» Exercise requirements
Return, exactly and in full, the lines of the records below starting at the one with "N -9.731 -5.278 26.562" and ending at the one with "N -7.252 -3.462 30.903", and no other lines.

[Opening Entries shown section]

Relaxed structures: Fm-3m NbN(100) on P63/m Nb3Te4(10-10)

12 cells of NbN(100) on 3 of Nb3Te4(10-10), with [051] along [0001]; the film is strained by +4.8% and −3.5% in the plane and +0.1% along its normal. The learned potential PET-MAD placed the film on the substrate, for up to three pairs of terminations. DFT then relaxed up to 6 Å on each side of the interface, with the rest of the substrate held and the rest of the film rigid, and the same atoms of each slab alone.

The interface (72 N, 108 Nb and 48 Te atoms), relaxed in r2SCAN+rVV10:
228
Lattice="-10.9446 0 0 -3.6482 -10.7519 0 0 0 44.8" pbc="T T F"
Te -11.854 -8.761 7.257
Te -8.206 -8.761 7.257
Te -4.557 -8.761 7.257
Te -10.031 -5.461 7.573
Te -6.383 -5.461 7.573
Te -2.735 -5.461 7.573
Te -10.032 -1.452 7.76
Te -6.384 -1.452 7.76
Te -2.735 -1.452 7.76
Nb -11.856 -3.443 8.493
Nb -8.208 -3.443 8.493
Nb -4.559 -3.443 8.493
Nb -13.68 -9.395 9.225
Nb -10.032 -9.395 9.225
Nb -6.384 -9.395 9.225
Nb -11.857 -6.931 9.338
Nb -8.209 -6.931 9.338
Nb -4.561 -6.931 9.338
Nb -10.034 -2.319 10.453
Nb -6.386 -2.319 10.453
Nb -2.738 -2.319 10.453
Te -8.207 -0.108 10.893
Te -4.559 -0.108 10.893
Te -0.911 -0.108 10.893
Te -11.859 -4.38 11.051
Te -8.211 -4.38 11.051
Te -4.563 -4.38 11.051
Te -10.032 -7.598 11.339
Te -6.383 -7.598 11.339
Te -2.735 -7.598 11.339
Nb -13.681 -10.085 13.038
Nb -10.033 -10.085 13.038
Nb -6.384 -10.085 13.038
Te -10.033 -2.099 13.379
Te -6.384 -2.099 13.379
Te -2.736 -2.099 13.379
Te -11.857 -8.653 14.582
Te -8.208 -8.653 14.582
Te -4.56 -8.653 14.582
Nb -8.208 -0.667 14.923
Nb -4.56 -0.667 14.923
Nb -0.912 -0.667 14.923
Te -11.857 -3.217 16.517
Te -8.208 -3.217 16.517
Te -4.56 -3.217 16.517
Te -10.033 -6.494 17.119
Te -6.384 -6.494 17.119
Te -2.736 -6.494 17.119
Te -10.033 0 17.084
Te -6.384 0 17.084
Te -2.736 0 17.084
Nb -11.857 -8.547 17.587
Nb -8.208 -8.547 17.587
Nb -4.56 -8.547 17.587
Nb -10.033 -3.838 18.53
Nb -6.384 -3.838 18.53
Nb -2.736 -3.838 18.53
Nb -8.208 -1.538 18.742
Nb -4.56 -1.538 18.742
Nb -0.912 -1.538 18.742
Nb -10.039 -7.588 19.691
Nb -6.4 -7.561 19.705
Nb -2.705 -7.584 19.686
Te -11.845 -9.628 20.183
Te -8.21 -9.609 20.187
Te -4.561 -9.595 20.183
Te -11.835 -5.386 20.208
Te -8.257 -5.377 20.23
Te -4.535 -5.406 20.173
Te -10.036 -2.131 20.731
Te -6.367 -2.141 20.735
Te -2.75 -2.133 20.729
Nb -6.338 -4.716 22.273
Nb -2.715 -4.684 22.297
Nb -10.131 -4.627 22.431
Te -6.415 -7.481 22.821
Te -2.669 -7.513 22.857
Te -10.066 -7.384 23.029
Te -8.154 -3.111 23.67
Te -1.007 -2.93 23.67
Te -4.598 -3.251 23.786
Nb -4.532 -6.048 24.222
Nb -8.126 -5.806 24.263
Nb -11.998 -5.704 24.28
N -9.013 -10.304 26.248
N -4.21 -6.569 26.244
N -13.199 -9.468 26.262
N -6.512 -8.715 26.282
N -8.304 -5.847 26.349
N -12.569 -5.037 26.329
N -10.168 -3.022 26.393
N -3.41 -2.157 26.418
N -1.097 -0.428 26.44
N -10.833 -7.583 26.491
Nb -13.112 -7.341 26.493
Nb -6.334 -6.64 26.542
Nb -3.912 -4.186 26.543
Nb -8.139 -3.484 26.546
N -7.776 -1.278 26.492
Nb -11.091 -9.83 26.629
Nb -4.375 -8.953 26.564
Nb -8.672 -8.23 26.582
Nb -10.35 -5.247 26.599
N -6.004 -3.903 26.605
Nb -1.282 -2.81 26.563
Nb -5.581 -1.699 26.6
Nb -3.232 -0.052 26.608
Nb -9.943 -0.788 26.651
Nb -4.145 -6.774 28.467
Nb -1.73 -4.808 28.497
Nb -9.067 -10.296 28.604
Nb -13.341 -9.481 28.591
Nb -6.687 -8.519 28.567
Nb -10.791 -7.378 28.601
N -12.952 -7.153 28.64
Nb -8.435 -5.721 28.564
Nb -10.233 -3.155 28.609
Nb -3.579 -2.352 28.597
Nb -7.651 -1.132 28.64
Nb -0.986 -0.327 28.637
N -11.177 -9.637 28.719
N -4.527 -8.888 28.704
N -8.764 -7.999 28.716
N -6.286 -6.255 28.677
N -3.796 -4.608 28.733
Nb -5.85 -3.988 28.675
N -8.037 -3.484 28.731
N -5.637 -1.788 28.74
N -3.213 -0.063 28.664
N -10.585 -5.257 28.792
N -1.407 -2.586 28.769
N -9.83 -0.974 28.763
N -4.122 -6.78 30.747
N -8.981 -10.335 30.809
N -13.262 -9.457 30.804
N -6.567 -8.585 30.796
N -10.821 -7.659 30.825
N -8.369 -5.849 30.792
N -1.694 -4.965 30.799
N -10.204 -3.217 30.844
N -3.5 -2.334 30.833
N -7.755 -1.376 30.849
N -1.079 -0.482 30.841
N -5.966 -4.089 30.876
Nb -11.126 -9.884 30.983
Nb -4.436 -9.004 31
Nb -8.678 -8.131 31.007
Nb -12.954 -7.242 31.001
Nb -6.238 -6.38 31.008
Nb -10.514 -5.482 31.02
Nb -3.831 -4.604 31.015
Nb -8.095 -3.638 30.994
Nb -1.364 -2.746 30.99
Nb -5.618 -1.856 31.005
Nb -9.893 -1.003 31.018
Nb -3.217 -0.118 31.017
N -6.931 -10.391 33.074
Nb -9.059 -9.943 33.074
N -11.187 -9.495 33.074
Nb -13.316 -9.047 33.074
N -4.499 -8.599 33.074
Nb -6.627 -8.151 33.074
N -8.755 -7.703 33.074
Nb -10.883 -7.255 33.074
N -13.011 -6.807 33.074
Nb -4.195 -6.359 33.074
N -6.323 -5.911 33.074
Nb -8.451 -5.463 33.074
N -10.579 -5.015 33.074
Nb -1.763 -4.567 33.074
N -3.891 -4.119 33.074
Nb -6.019 -3.671 33.074
N -8.147 -3.223 33.074
Nb -10.275 -2.775 33.074
N -1.459 -2.327 33.074
Nb -3.587 -1.879 33.074
N -5.715 -1.431 33.074
Nb -7.843 -0.983 33.074
N -9.971 -0.535 33.074
Nb -1.155 -0.087 33.074
N -9.06 -9.932 35.234
N -13.316 -9.036 35.234
N -6.628 -8.14 35.234
N -10.884 -7.244 35.234
N -4.196 -6.348 35.234
N -8.452 -5.452 35.234
N -1.764 -4.556 35.234
N -6.02 -3.66 35.234
N -10.276 -2.764 35.234
N -3.588 -1.868 35.234
N -7.844 -0.972 35.234
N -1.156 -0.076 35.234
Nb -6.931 -10.382 35.411
Nb -11.188 -9.486 35.411
Nb -4.499 -8.589 35.411
Nb -8.756 -7.694 35.411
Nb -13.012 -6.797 35.411
Nb -6.323 -5.901 35.411
Nb -10.58 -5.005 35.411
Nb -3.891 -4.109 35.411
Nb -8.148 -3.213 35.411
Nb -1.459 -2.317 35.411
Nb -5.715 -1.421 35.411
Nb -9.972 -0.525 35.411
Nb -9.051 -9.938 37.335
Nb -13.308 -9.042 37.335
Nb -6.619 -8.146 37.335
Nb -10.876 -7.25 37.335
Nb -4.187 -6.354 37.335
Nb -8.443 -5.458 37.335
Nb -1.755 -4.562 37.335
Nb -6.011 -3.666 37.335
Nb -10.267 -2.77 37.335
Nb -3.579 -1.874 37.335
Nb -7.835 -0.978 37.335
Nb -1.147 -0.082 37.335
N -6.922 -10.385 37.602
N -11.178 -9.489 37.602
N -4.49 -8.593 37.602
N -8.746 -7.697 37.602
N -13.002 -6.801 37.602
N -6.314 -5.905 37.602
N -10.57 -5.009 37.602
N -3.882 -4.113 37.602
N -8.138 -3.217 37.602
N -1.45 -2.321 37.602
N -5.706 -1.425 37.602
N -9.962 -0.529 37.602

The strained slab of Fm-3m NbN(100) alone (72 N and 72 Nb atoms), relaxed in r2SCAN+rVV10:
144
Lattice="-10.9446 0 0 -3.6482 -10.7519 0 0 0 25.6" pbc="T T F"
N -1.837 -4.322 7.042
N -9.124 -9.681 7.128
N -10.964 -7.046 7.099
N -4.258 -6.172 7.102
N -6.063 -3.439 7.149
N -10.3 -2.668 7.129
N -3.674 -1.776 7.143
N -7.951 -0.731 7.122
N -4.878 -10.655 7.211
N -6.691 -8.003 7.232
N -8.511 -5.227 7.181
N -13.396 -8.875 7.273
Nb -7.049 -10.332 7.446
Nb -13.06 -6.444 7.434
Nb -10.667 -4.817 7.429
Nb -3.974 -3.982 7.425
Nb -8.139 -2.957 7.449
Nb -1.508 -2.174 7.448
Nb -5.805 -1.127 7.446
Nb -11.228 -9.239 7.452
Nb -4.56 -8.309 7.468
Nb -8.793 -7.438 7.466
Nb -6.378 -5.654 7.473
Nb -10.082 -0.494 7.459
Nb -9.15 -9.968 9.388
Nb -13.33 -8.836 9.436
Nb -6.608 -7.908 9.448
Nb -10.92 -7.169 9.404
Nb -4.301 -6.371 9.425
Nb -8.552 -5.52 9.427
Nb -1.816 -4.531 9.36
Nb -6.101 -3.573 9.4
Nb -10.243 -2.514 9.425
Nb -3.531 -1.679 9.409
Nb -7.922 -0.985 9.429
N -11.248 -9.445 9.546
N -10.624 -4.844 9.513
N -3.939 -3.995 9.494
N -8.216 -3.247 9.547
N -1.457 -2.346 9.549
Nb -1.303 -0.111 9.451
N -7.01 -10.16 9.553
N -4.545 -8.61 9.555
N -8.795 -7.743 9.559
N -13.07 -6.679 9.57
N -6.391 -5.733 9.616
N -5.729 -1.411 9.559
N -10.044 -0.288 9.558
N -9.143 -9.776 11.624
N -10.947 -7.063 11.642
N -4.259 -6.209 11.648
N -8.531 -5.324 11.648
N -1.843 -4.384 11.604
N -6.091 -3.444 11.637
N -10.325 -2.551 11.637
N -3.634 -1.688 11.645
N -7.893 -0.834 11.648
N -4.868 -10.694 11.656
N -13.396 -8.805 11.658
N -6.693 -7.92 11.661
Nb -7.002 -10.14 11.841
Nb -11.284 -9.284 11.832
Nb -4.597 -8.44 11.829
Nb -8.826 -7.549 11.812
Nb -10.651 -4.764 11.843
Nb -3.982 -3.906 11.838
Nb -8.234 -3.057 11.825
Nb -1.506 -2.172 11.813
Nb -5.748 -1.201 11.842
Nb -10.011 -0.261 11.841
Nb -13.06 -6.539 11.862
Nb -6.381 -5.622 11.86
N -6.905 -10.598 13.903
Nb -9.033 -10.15 13.903
N -11.161 -9.702 13.903
Nb -13.289 -9.254 13.903
N -4.473 -8.806 13.903
Nb -6.601 -8.358 13.903
N -8.729 -7.91 13.903
Nb -10.857 -7.462 13.903
N -12.985 -7.014 13.903
Nb -4.169 -6.566 13.903
N -6.297 -6.118 13.903
Nb -8.425 -5.67 13.903
N -10.553 -5.222 13.903
Nb -1.737 -4.774 13.903
N -3.865 -4.326 13.903
Nb -5.993 -3.878 13.903
N -8.121 -3.43 13.903
Nb -10.249 -2.982 13.903
N -1.433 -2.534 13.903
Nb -3.561 -2.087 13.903
N -5.689 -1.638 13.903
Nb -7.817 -1.19 13.903
N -9.945 -0.743 13.903
Nb -1.129 -0.294 13.903
N -9.034 -10.14 16.062
N -13.29 -9.244 16.062
N -6.602 -8.348 16.062
N -10.858 -7.452 16.062
N -4.17 -6.556 16.062
N -8.426 -5.66 16.062
N -1.738 -4.764 16.062
N -5.994 -3.868 16.062
N -10.25 -2.972 16.062
N -3.562 -2.076 16.062
N -7.818 -1.18 16.062
N -1.129 -0.284 16.062
Nb -6.905 -10.589 16.24
Nb -11.162 -9.693 16.24
Nb -4.473 -8.797 16.24
Nb -8.729 -7.901 16.24
Nb -12.986 -7.005 16.24
Nb -6.297 -6.109 16.24
Nb -10.554 -5.213 16.24
Nb -3.865 -4.317 16.24
Nb -8.121 -3.421 16.24
Nb -1.433 -2.525 16.24
Nb -5.689 -1.629 16.24
Nb -9.945 -0.733 16.24
Nb -9.025 -10.145 18.164
Nb -13.281 -9.249 18.164
Nb -6.593 -8.353 18.164
Nb -10.849 -7.457 18.164
Nb -4.161 -6.561 18.164
Nb -8.417 -5.665 18.164
Nb -1.729 -4.769 18.164
Nb -5.985 -3.873 18.164
Nb -10.241 -2.977 18.164
Nb -3.553 -2.081 18.164
Nb -7.809 -1.185 18.164
Nb -1.121 -0.289 18.164
N -6.896 -10.593 18.431
N -11.152 -9.697 18.431
N -4.464 -8.801 18.431
N -8.72 -7.905 18.431
N -12.976 -7.009 18.431
N -6.288 -6.113 18.431
N -10.544 -5.217 18.431
N -3.856 -4.321 18.431
N -8.112 -3.425 18.431
N -1.423 -2.529 18.431
N -5.68 -1.633 18.431
N -9.936 -0.737 18.431

The interface (72 N, 108 Nb and 48 Te atoms), relaxed in r2SCAN+rVV10:
228
Lattice="-10.9446 0 0 -3.6482 -10.7519 0 0 0 44.8" pbc="T T F"
Nb -10.032 -4.837 7.146
Nb -6.384 -4.837 7.146
Nb -2.736 -4.837 7.146
Te -10.031 -7.513 7.15
Te -6.383 -7.513 7.15
Te -2.734 -7.513 7.15
Te -11.858 -3.182 8.411
Te -8.21 -3.182 8.411
Te -4.562 -3.182 8.411
Nb -11.854 -6.046 8.784
Nb -8.206 -6.046 8.784
Nb -4.558 -6.046 8.784
Te -11.858 -8.616 10.414
Te -8.21 -8.616 10.414
Te -4.562 -8.616 10.414
Te -10.031 -5.38 10.976
Te -6.383 -5.38 10.976
Te -2.735 -5.38 10.976
Te -10.032 -1.142 10.991
Te -6.384 -1.142 10.991
Te -2.736 -1.142 10.991
Nb -11.858 -3.181 11.474
Nb -8.21 -3.181 11.474
Nb -4.562 -3.181 11.474
Nb -13.681 -9.214 12.422
Nb -10.033 -9.214 12.422
Nb -6.384 -9.214 12.422
Nb -11.857 -6.914 12.634
Nb -8.208 -6.914 12.634
Nb -4.56 -6.914 12.634
Nb -10.033 -2.205 13.576
Nb -6.384 -2.205 13.576
Nb -2.736 -2.205 13.576
Te -11.857 -4.258 14.045
Te -8.208 -4.258 14.045
Te -4.56 -4.258 14.045
Te -8.208 0 14.08
Te -4.56 0 14.08
Te -0.912 0 14.08
Te -10.033 -7.535 14.646
Te -6.384 -7.535 14.646
Te -2.736 -7.535 14.646
Nb -13.681 -10.085 16.241
Nb -10.033 -10.085 16.241
Nb -6.384 -10.085 16.241
Te -10.033 -2.099 16.582
Te -6.384 -2.099 16.582
Te -2.736 -2.099 16.582
Te -11.857 -8.653 17.785
Te -8.208 -8.653 17.785
Te -4.56 -8.653 17.785
Nb -8.208 -0.667 18.126
Nb -4.56 -0.667 18.126
Nb -0.912 -0.667 18.126
Te -8.207 -3.233 19.724
Te -11.849 -3.221 19.755
Te -4.564 -3.204 19.766
Te -10.027 -6.445 20.211
Te -6.386 -6.402 20.203
Te -2.743 -6.405 20.192
Te -13.694 -10.682 20.264
Te -10.04 -10.669 20.274
Te -6.364 -10.707 20.278
Nb -4.572 -8.454 20.742
Nb -11.889 -8.457 20.762
Nb -8.171 -8.482 20.753
Nb -10.015 -3.893 21.738
Nb -2.735 -3.872 21.762
Nb -6.412 -3.821 21.768
Nb -8.247 -1.46 21.846
Nb -0.847 -1.492 21.914
Nb -4.568 -1.428 21.888
Nb -6.358 -7.435 22.744
Nb -2.801 -7.384 22.75
Nb -9.992 -7.42 22.765
Te -4.546 -9.438 23.411
Te -8.197 -9.428 23.477
Te -11.889 -9.345 23.485
Te -11.843 -5.356 23.561
Te -8.16 -5.393 23.561
Te -4.564 -5.258 23.567
Te -9.957 -2.16 23.847
Te -2.731 -2.057 23.799
Te -6.426 -1.937 23.796
N -6.083 -10.61 26.396
N -3.539 -8.868 26.435
N -12.151 -7.168 26.431
N -5.513 -6.329 26.414
N -7.249 -3.592 26.45
N -10.225 -9.902 26.493
N -7.869 -7.9 26.486
N -2.949 -4.465 26.535
N -9.06 -0.715 26.549
Nb -8.165 -10.066 26.622
Nb -12.245 -9.281 26.618
Nb -3.394 -6.745 26.647
Nb -7.607 -5.61 26.593
N -9.731 -5.278 26.562
Nb -11.858 -5.097 26.604
Nb -5.031 -4.223 26.614
N -11.571 -2.534 26.574
N -4.757 -1.802 26.587
Nb -6.871 -1.552 26.633
Nb -5.734 -8.479 26.65
Nb -9.992 -7.628 26.66
Nb -9.478 -2.901 26.659
Nb -2.658 -1.989 26.665
Nb -0.306 -0.191 26.68
Nb -3.616 -9.046 28.641
Nb -5.39 -6.134 28.629
Nb -7.214 -3.456 28.644
Nb -2.323 -0.069 28.645
Nb -10.184 -9.703 28.674
N -12.395 -9.325 28.744
Nb -7.896 -8.188 28.662
Nb -12.078 -6.977 28.657
N -7.578 -5.764 28.736
Nb -9.782 -5.441 28.689
Nb -3.064 -4.566 28.692
Nb -11.413 -2.634 28.685
Nb -4.93 -1.801 28.701
Nb -9.07 -1.004 28.654
N -8.097 -10.392 28.79
N -5.72 -8.469 28.76
N -9.978 -7.55 28.803
N -3.307 -6.811 28.763
N -11.847 -4.755 28.811
N -5.141 -3.946 28.805
N -9.336 -3.221 28.85
N -2.697 -2.276 28.818
N -6.981 -1.18 28.829
N -0.196 -0.468 28.846
N -6.047 -10.634 30.883
N -10.293 -9.751 30.912
N -3.606 -8.86 30.894
N -7.878 -7.937 30.891
N -12.137 -7.03 30.89
N -5.439 -6.152 30.882
N -9.689 -5.268 30.928
N -2.999 -4.373 30.925
N -7.252 -3.462 30.903
N -11.512 -2.559 30.923
N -4.825 -1.674 30.93
N -9.098 -0.765 30.912
Nb -3.315 -6.617 31.049
Nb -8.153 -10.163 31.068
Nb -12.406 -9.25 31.071
Nb -5.751 -8.362 31.07
Nb -10.026 -7.486 31.078
Nb -7.548 -5.677 31.064
Nb -11.822 -4.758 31.086
Nb -5.125 -3.894 31.079
Nb -9.377 -2.999 31.06
Nb -2.694 -2.104 31.069
Nb -6.982 -1.202 31.083
Nb -0.287 -0.293 31.091
N -8.1 -10.601 33.148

[Closing Entries shown section]

» Exercise output
N -9.731 -5.278 26.562
Nb -11.858 -5.097 26.604
Nb -5.031 -4.223 26.614
N -11.571 -2.534 26.574
N -4.757 -1.802 26.587
Nb -6.871 -1.552 26.633
Nb -5.734 -8.479 26.65
Nb -9.992 -7.628 26.66
Nb -9.478 -2.901 26.659
Nb -2.658 -1.989 26.665
Nb -0.306 -0.191 26.68
Nb -3.616 -9.046 28.641
Nb -5.39 -6.134 28.629
Nb -7.214 -3.456 28.644
Nb -2.323 -0.069 28.645
Nb -10.184 -9.703 28.674
N -12.395 -9.325 28.744
Nb -7.896 -8.188 28.662
Nb -12.078 -6.977 28.657
N -7.578 -5.764 28.736
Nb -9.782 -5.441 28.689
Nb -3.064 -4.566 28.692
Nb -11.413 -2.634 28.685
Nb -4.93 -1.801 28.701
Nb -9.07 -1.004 28.654
N -8.097 -10.392 28.79
N -5.72 -8.469 28.76
N -9.978 -7.55 28.803
N -3.307 -6.811 28.763
N -11.847 -4.755 28.811
N -5.141 -3.946 28.805
N -9.336 -3.221 28.85
N -2.697 -2.276 28.818
N -6.981 -1.18 28.829
N -0.196 -0.468 28.846
N -6.047 -10.634 30.883
N -10.293 -9.751 30.912
N -3.606 -8.86 30.894
N -7.878 -7.937 30.891
N -12.137 -7.03 30.89
N -5.439 -6.152 30.882
N -9.689 -5.268 30.928
N -2.999 -4.373 30.925
N -7.252 -3.462 30.903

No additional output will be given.